» **What is needed**: Search the material below for the string "GPAW" and copy each line where it appears.

>>>>>

CoSi2, (112) surface, fluorite structure, unreconstructed, terrace ending in a whole Si-Co-Si layer, vicinal to (111), second lowest-energy edge termination in PBEsol at midway chemical potentials, whose least coordinated atom is Si with 5 neighbours, stoichiometric by RPBE on rescaled PBEsol geometries (remark: not checked against measurements) -> surface energy σ 1.7 J m-2
ferroelectric orthorhombic HfO2, silicon on the hafnium site by DD-RSH-CAM (remark: this charge state isn't settled) -> shortest Si–O separation, defect charge 0 1.74 Å, displacement of Si from the lattice site in charge state 0 0.26 Å, shortest Si–O separation, defect charge -1 1.66 Å, displacement of Si from the lattice site in charge state -1 0.64 Å, shortest Si–O separation, defect charge -2 1.73 Å, displacement of Si from the lattice site in charge state -2 0.52 Å
gaseous Zn(tBu)2, name: bis(tert-butyl)zinc by ωB97M-V//ωB97X-D3(BJ) (remark: not checked against measurements; the ion is at best metastable) -> adiabatic electron affinity -0.23 eV, first VDE of the corresponding monoanion 0.41 eV
Si (Fd-3m), cleavage through a sheet of P on Si sites in the (111) plane, 1.95 P per nm² or 1 per 4 primitive cells of the plane, neutral cell, cut between atomic planes 2.36 Å apart by DFT (r2SCAN) -> unrelaxed E_sep (opening δ = 0.25 Å) 0.245 J m-2, unrelaxed E_sep (opening δ = 0.45 Å) 0.611 J m-2, unrelaxed E_sep (opening δ = 0.65 Å) 0.993 J m-2, unrelaxed E_sep (opening δ = 0.9 Å) 1.422 J m-2, unrelaxed E_sep (opening δ = 1.4 Å) 2.123 J m-2, unrelaxed E_sep (opening δ = 2.2 Å) 2.583 J m-2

Simulation summary

Calculations on AgCuPtO4 in C2/m with DFT (r2SCAN) yield an average second-order on-site IFC of Ag atoms of 95 N/m, an average second-order on-site IFC of Cu atoms of 275 N/m, an average second-order on-site IFC of Pt atoms of 633 N/m and an average second-order on-site IFC of O atoms of 215 N/m.

Calculations on LaRhSbO6 in No. 149 with DFT (r2SCAN) yield an average second-order on-site IFC of La atoms of 128 N/m, an average second-order on-site IFC of Rh atoms of 584 N/m, an average second-order on-site IFC of Sb atoms of 531 N/m and an average second-order on-site IFC of O atoms of 208 N/m.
Calculated properties

Compound	Theory	Result
O/Pt(1 ML)/Pd/Pt(111) system subjected to +3% strain	the mean of r2SCAN and BEEF-vdW	oxygen adsorption energy for the coverage step from 1/2 to 1 ML 0.18 eV; layer inversion energy for the two outermost layers under adsorbed oxygen -0.018 eV atom⁻¹
O/Re(1 ML)/Os/Re(0001) system subjected to +2% strain	the mean of r2SCAN and BEEF-vdW	oxygen adsorption energy for the coverage step from 1/2 to 1 ML -3.26 eV; layer inversion energy for the two outermost layers under adsorbed oxygen 0.34 eV atom⁻¹
O* on +4%-strained Ru/Ru/Pd(111)	the mean of r2SCAN and BEEF-vdW	oxygen adsorption energy for the coverage step from 1/2 to 1 ML -2.03 eV; layer inversion energy for the two outermost layers under adsorbed oxygen 0.00 eV atom⁻¹
atomic oxygen on the Co monolayer supported on Ir(111) at a strain of -4.8%	BEEF-vdW (Quantum ESPRESSO, free layers: 2, k points: 12, layers: 4)	oxygen adsorption energy for the coverage step from 1/2 to 1 ML -1.71 eV
oxygen on Hf(0001) at -2% strain	RPA (VASP, free layers: 2, layers: 4)	oxygen adsorption energy for the coverage step from 1/2 to 1 ML -5.03 eV
oxygen on Cu(111)	HSE06 (VASP, free layers: 2, k points: 12, layers: 4)	oxygen adsorption energy for the coverage step from 1/2 to 1 ML 1.70 eV
atomic oxygen on the Al monolayer supported on Mo(110) at a strain of -2.8%	HSE06 (VASP, free layers: 2, k points: 12, layers: 4)	oxygen adsorption energy for the coverage step from 1/2 to 1 ML -4.74 eV
O/Pt(1 ML)/Ir/Pt(111) system subjected to +2% strain	the mean of r2SCAN and BEEF-vdW	oxygen adsorption energy for the coverage step from 1/2 to 1 ML 0.1 eV; layer inversion energy for the two outermost layers under adsorbed oxygen -0.15 eV atom⁻¹
O/Os(1 ML)/Ir/Os(0001) system subjected to +2% strain	r2SCAN (our DFT code, free layers: 3, k points: 12, layers: 6)	oxygen adsorption energy for the coverage step from 1/2 to 1 ML -2.01 eV
oxygen on a monolayer of Os on Ru on Os(0001)	RPA (GPAW)	oxygen adsorption energy for the coverage step from 1/2 to 1 ML -1.63 eV
oxygen chemisorbed on a one-atom-thick iridium overlayer on the (0001) face of ruthenium	r2SCAN (our DFT code, free layers: 2, k points: 12, layers: 4)	oxygen adsorption energy for the coverage step from 1/2 to 1 ML -0.02 eV
oxygen on Mo(110) at -2% strain	RPA (GPAW, k points: 12)	oxygen adsorption energy for the coverage step from 1/2 to 1 ML -3.46 eV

<<<<<

» **Answer space**:
oxygen on a monolayer of Os on Ru on Os(0001)	RPA (GPAW)	oxygen adsorption energy for the coverage step from 1/2 to 1 ML -1.63 eV
oxygen on Mo(110) at -2% strain	RPA (GPAW, k points: 12)	oxygen adsorption energy for the coverage step from 1/2 to 1 ML -3.46 eV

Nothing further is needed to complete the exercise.